YOUR INSTRUCTIONS: Copy exactly the stretch of data below from the line with "compound, symmetry, method, result" through the line with "Predictions of a", including both of those lines.

(RECORDS SUPPLIED Opens)

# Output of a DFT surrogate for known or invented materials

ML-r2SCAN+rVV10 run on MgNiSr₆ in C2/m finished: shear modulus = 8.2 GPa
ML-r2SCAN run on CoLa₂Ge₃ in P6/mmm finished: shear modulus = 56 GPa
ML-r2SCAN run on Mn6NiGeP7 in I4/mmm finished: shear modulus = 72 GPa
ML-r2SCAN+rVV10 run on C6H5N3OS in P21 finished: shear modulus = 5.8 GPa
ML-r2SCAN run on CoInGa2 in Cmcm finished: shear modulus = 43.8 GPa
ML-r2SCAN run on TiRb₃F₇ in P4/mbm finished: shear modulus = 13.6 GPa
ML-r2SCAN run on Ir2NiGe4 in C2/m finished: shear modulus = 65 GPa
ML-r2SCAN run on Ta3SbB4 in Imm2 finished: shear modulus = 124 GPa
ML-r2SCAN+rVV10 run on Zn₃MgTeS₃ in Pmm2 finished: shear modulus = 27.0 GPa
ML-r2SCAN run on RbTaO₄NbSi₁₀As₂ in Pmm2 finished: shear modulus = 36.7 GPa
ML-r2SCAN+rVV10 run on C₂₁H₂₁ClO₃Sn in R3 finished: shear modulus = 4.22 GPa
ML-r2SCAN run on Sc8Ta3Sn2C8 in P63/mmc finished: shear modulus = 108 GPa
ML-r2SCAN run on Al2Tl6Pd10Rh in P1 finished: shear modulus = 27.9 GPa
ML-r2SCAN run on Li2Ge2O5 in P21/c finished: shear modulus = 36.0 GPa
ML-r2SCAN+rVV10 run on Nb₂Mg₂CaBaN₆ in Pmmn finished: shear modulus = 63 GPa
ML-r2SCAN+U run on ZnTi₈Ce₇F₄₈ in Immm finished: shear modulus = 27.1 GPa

(RECORDS SUPPLIED Closes)
(RECORDS SUPPLIED Opens)

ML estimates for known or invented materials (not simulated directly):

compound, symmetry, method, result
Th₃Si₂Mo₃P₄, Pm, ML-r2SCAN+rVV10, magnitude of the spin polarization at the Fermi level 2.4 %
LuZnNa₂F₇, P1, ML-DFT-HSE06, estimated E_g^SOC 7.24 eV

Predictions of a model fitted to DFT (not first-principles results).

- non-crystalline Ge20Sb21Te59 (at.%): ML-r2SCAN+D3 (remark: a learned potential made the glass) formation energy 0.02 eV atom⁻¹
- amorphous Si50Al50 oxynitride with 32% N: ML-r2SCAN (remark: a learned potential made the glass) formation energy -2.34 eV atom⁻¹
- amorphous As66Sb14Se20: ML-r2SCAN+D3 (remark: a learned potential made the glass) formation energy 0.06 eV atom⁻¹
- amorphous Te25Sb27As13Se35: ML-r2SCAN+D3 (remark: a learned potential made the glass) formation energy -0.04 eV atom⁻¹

(RECORDS SUPPLIED Closes)

OUTPUT:
compound, symmetry, method, result
Th₃Si₂Mo₃P₄, Pm, ML-r2SCAN+rVV10, magnitude of the spin polarization at the Fermi level 2.4 %
LuZnNa₂F₇, P1, ML-DFT-HSE06, estimated E_g^SOC 7.24 eV

Predictions of a model fitted to DFT (not first-principles results).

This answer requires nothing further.